(Task instructions): The listing that follows should be copied in full, exactly as written.

(Data provided):
DFT results

* AlIn3N5Sc [R3m], neutral interstitial O atom, supercell size: 30 atoms, reference: pure elements: LDA (remark: doubtful: it includes the strain energy of another functional's geometry) formation energy -1.50 eV
* GeN8Si4Sn [R3m], neutral vacancy on the N sublattice (next to 3 Si and 1 Sn), supercell size: 28 atoms, reference: pure elements: PBEsol (remark: doubtful: it includes the strain energy of another functional's geometry) formation energy 3.25 eV
* AlInN3Sc [P3m1], neutral vacancy on the N sublattice (next to 3 Al and 3 Sc), supercell size: 24 atoms, reference: pure elements: PBEsol formation energy 4.25 eV
* NbO4Zr [P-4m2], neutral Nb-on-Zr antisite, supercell size: 24 atoms, reference: pure elements: LDA formation energy 3.25 eV
* Ge3Si2Sn [Cm], neutral vacancy on the Si sublattice (site 1 of 3), supercell size: 36 atoms, reference: pure elements: LDA (remark: doubtful: it includes the strain energy of another functional's geometry) formation energy 2.02 eV
* LuAsO4 (lutetium arsenate) [I41/amd], neutral vacancy on the As sublattice, supercell size: 48 atoms, reference: pure elements: PBE (remark: doubtful: it includes the strain energy of another functional's geometry) formation energy 7.25 eV
* GeO4Si [Cmmm], neutral vacancy on the O sublattice (next to 1 Ge and 2 Si), +1.6% equibiaxial strain parallel to (001) ({001} of the underlying tetragonal lattice), 24-atom simulation cell, pure elements as reservoirs: PBEsol (remark: doubtful: it includes the strain energy of another functional's geometry) formation energy 4.76 eV
* AlBi2FeO6 [R3], neutral Al-on-Bi antisite (site 2 of 2), supercell size: 40 atoms, reference: pure elements: PBEsol (remark: not the ground state) formation energy -2.20 eV
* rhombohedral FeF3 [R-3c], neutral Kr interstitial, 32-atom cell, F-rich: PBEsol (remark: not the ground state; doubtful) formation energy 3.34 eV
* Se4SnV [P2/m], neutral Sn-on-vanadium antisite, supercell size: 24 atoms, reference: pure elements: PBE+D3(BJ) formation energy 1.14 eV
* Ge3Se2SnTe2 [Pm], neutral Sn-on-Te antisite (6-fold site), supercell size: 32 atoms, reference: pure elements: PET-MAD-S 1.6 (machine-learned potential) formation energy 1.57 eV
* WB (tungsten monoboride) [C2/c], neutral interstitial O atom, W-rich limit, 32-atom supercell: r2SCAN+rVV10 (remark: doubtful: it includes the strain energy of another functional's geometry) formation energy 2.20 eV
* BiSb3Te6, neutral vacancy on the Te sublattice (site 6 of 6) in a sheet, supercell size: 20 atoms, reference: pure elements: PBE+D3 (remark: doubtful: it includes the strain energy of another functional's geometry) formation energy 1.36 eV
* Mo4SSe3Te4 [Pm], neutral vacancy on the Se sublattice (site 3 of 3), supercell size: 24 atoms, reference: pure elements: TPSS (remark: doubtful: it includes the strain energy of another functional's geometry) formation energy 3.22 eV
* CuInSe4Zn2 [I-42m], neutral vacancy on the Zn sublattice, supercell size: 32 atoms, reference: pure elements: PBE (remark: doubtful: it includes the strain energy of another functional's geometry) formation energy 1.85 eV
* HfC (hafnium carbide) [I4/mmm], neutral vacancy on the Hf sublattice, +1% biaxial (001) strain, 32-atom supercell, Hf-rich conditions: PET-OMat-S (machine-learned potential) formation energy 8.91 eV
* Ge7Si5 [P1], neutral vacancy on the Si sublattice (next to 4 Ge), Ge-rich limit, 36-atom supercell: PBE (remark: doubtful: it includes the strain energy of another functional's geometry) formation energy 2.28 eV
* K2AgBi [Cmcm], neutral Ag vacancy, 32-atom cell, from the pure elements: PET-OMat-S (machine-learned potential) formation energy 0.69 eV
* GeMoSi [I4mm], neutral vacancy on the Mo sublattice, supercell size: 27 atoms, reference: pure elements: MACE-MPA-0 (machine-learned potential) formation energy 2.44 eV
* N6Sc5Y [C2/m], neutral vacancy on the N sublattice (next to 5 Sc and 1 Y), supercell size: 36 atoms, reference: pure elements: PBE (remark: doubtful: it includes the strain energy of another functional's geometry) formation energy 3.66 eV
* CuSe2 [Pnnm], neutral Cu vacancy, 24-atom cell, Se-rich: PET-OMat-S (machine-learned potential) formation energy 0.45 eV
* Sb2Te3, neutral Te-on-Sb antisite in a sheet, 35-atom cell, Te-rich: SevenNet-0+D3(BJ) (machine-learned potential) formation energy 0.33 eV
* C2TaZr [R-3m], neutral interstitial H atom, supercell size: 28 atoms, reference: pure elements: r2SCAN formation energy 1.45 eV
* Co2NiSi6 [P-3m1], neutral vacancy on the Si sublattice (next to 4 Co), supercell size: 36 atoms, reference: pure elements: LDA formation energy 2.82 eV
Computed values

r2SCAN meta-GGA gives Mg substituting for Ga in ZnInGaO4 (indium gallium zinc oxide) [No. 160] (ordered structure, -1 charge state) an off-center displacement of Mg of 0.02 Å.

(Result of this task):
DFT results

* AlIn3N5Sc [R3m], neutral interstitial O atom, supercell size: 30 atoms, reference: pure elements: LDA (remark: doubtful: it includes the strain energy of another functional's geometry) formation energy -1.50 eV
* GeN8Si4Sn [R3m], neutral vacancy on the N sublattice (next to 3 Si and 1 Sn), supercell size: 28 atoms, reference: pure elements: PBEsol (remark: doubtful: it includes the strain energy of another functional's geometry) formation energy 3.25 eV
* AlInN3Sc [P3m1], neutral vacancy on the N sublattice (next to 3 Al and 3 Sc), supercell size: 24 atoms, reference: pure elements: PBEsol formation energy 4.25 eV
* NbO4Zr [P-4m2], neutral Nb-on-Zr antisite, supercell size: 24 atoms, reference: pure elements: LDA formation energy 3.25 eV
* Ge3Si2Sn [Cm], neutral vacancy on the Si sublattice (site 1 of 3), supercell size: 36 atoms, reference: pure elements: LDA (remark: doubtful: it includes the strain energy of another functional's geometry) formation energy 2.02 eV
* LuAsO4 (lutetium arsenate) [I41/amd], neutral vacancy on the As sublattice, supercell size: 48 atoms, reference: pure elements: PBE (remark: doubtful: it includes the strain energy of another functional's geometry) formation energy 7.25 eV
* GeO4Si [Cmmm], neutral vacancy on the O sublattice (next to 1 Ge and 2 Si), +1.6% equibiaxial strain parallel to (001) ({001} of the underlying tetragonal lattice), 24-atom simulation cell, pure elements as reservoirs: PBEsol (remark: doubtful: it includes the strain energy of another functional's geometry) formation energy 4.76 eV
* AlBi2FeO6 [R3], neutral Al-on-Bi antisite (site 2 of 2), supercell size: 40 atoms, reference: pure elements: PBEsol (remark: not the ground state) formation energy -2.20 eV
* rhombohedral FeF3 [R-3c], neutral Kr interstitial, 32-atom cell, F-rich: PBEsol (remark: not the ground state; doubtful) formation energy 3.34 eV
* Se4SnV [P2/m], neutral Sn-on-vanadium antisite, supercell size: 24 atoms, reference: pure elements: PBE+D3(BJ) formation energy 1.14 eV
* Ge3Se2SnTe2 [Pm], neutral Sn-on-Te antisite (6-fold site), supercell size: 32 atoms, reference: pure elements: PET-MAD-S 1.6 (machine-learned potential) formation energy 1.57 eV
* WB (tungsten monoboride) [C2/c], neutral interstitial O atom, W-rich limit, 32-atom supercell: r2SCAN+rVV10 (remark: doubtful: it includes the strain energy of another functional's geometry) formation energy 2.20 eV
* BiSb3Te6, neutral vacancy on the Te sublattice (site 6 of 6) in a sheet, supercell size: 20 atoms, reference: pure elements: PBE+D3 (remark: doubtful: it includes the strain energy of another functional's geometry) formation energy 1.36 eV
* Mo4SSe3Te4 [Pm], neutral vacancy on the Se sublattice (site 3 of 3), supercell size: 24 atoms, reference: pure elements: TPSS (remark: doubtful: it includes the strain energy of another functional's geometry) formation energy 3.22 eV
* CuInSe4Zn2 [I-42m], neutral vacancy on the Zn sublattice, supercell size: 32 atoms, reference: pure elements: PBE (remark: doubtful: it includes the strain energy of another functional's geometry) formation energy 1.85 eV
* HfC (hafnium carbide) [I4/mmm], neutral vacancy on the Hf sublattice, +1% biaxial (001) strain, 32-atom supercell, Hf-rich conditions: PET-OMat-S (machine-learned potential) formation energy 8.91 eV
* Ge7Si5 [P1], neutral vacancy on the Si sublattice (next to 4 Ge), Ge-rich limit, 36-atom supercell: PBE (remark: doubtful: it includes the strain energy of another functional's geometry) formation energy 2.28 eV
* K2AgBi [Cmcm], neutral Ag vacancy, 32-atom cell, from the pure elements: PET-OMat-S (machine-learned potential) formation energy 0.69 eV
* GeMoSi [I4mm], neutral vacancy on the Mo sublattice, supercell size: 27 atoms, reference: pure elements: MACE-MPA-0 (machine-learned potential) formation energy 2.44 eV
* N6Sc5Y [C2/m], neutral vacancy on the N sublattice (next to 5 Sc and 1 Y), supercell size: 36 atoms, reference: pure elements: PBE (remark: doubtful: it includes the strain energy of another functional's geometry) formation energy 3.66 eV
* CuSe2 [Pnnm], neutral Cu vacancy, 24-atom cell, Se-rich: PET-OMat-S (machine-learned potential) formation energy 0.45 eV
* Sb2Te3, neutral Te-on-Sb antisite in a sheet, 35-atom cell, Te-rich: SevenNet-0+D3(BJ) (machine-learned potential) formation energy 0.33 eV
* C2TaZr [R-3m], neutral interstitial H atom, supercell size: 28 atoms, reference: pure elements: r2SCAN formation energy 1.45 eV
* Co2NiSi6 [P-3m1], neutral vacancy on the Si sublattice (next to 4 Co), supercell size: 36 atoms, reference: pure elements: LDA formation energy 2.82 eV
Computed values

r2SCAN meta-GGA gives Mg substituting for Ga in ZnInGaO4 (indium gallium zinc oxide) [No. 160] (ordered structure, -1 charge state) an off-center displacement of Mg of 0.02 Å.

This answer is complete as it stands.